Every line of the listing below should be written out exactly.

*Raw data*
================

Computed values

LaFe<sub>3</sub>O<sub>4</sub> (space group Pm-3n, no. 223) by DFT-PBEsol -> magnetic moment per atom 0.89 μB per atom
ScPtCo<sub>2</sub> (space group P4/mmm, no. 123) by MN12-SX -> magnetic moment per atom 0.61 μB per atom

================

*Response*
Computed values

LaFe<sub>3</sub>O<sub>4</sub> (space group Pm-3n, no. 223) by DFT-PBEsol -> magnetic moment per atom 0.89 μB per atom
ScPtCo<sub>2</sub> (space group P4/mmm, no. 123) by MN12-SX -> magnetic moment per atom 0.61 μB per atom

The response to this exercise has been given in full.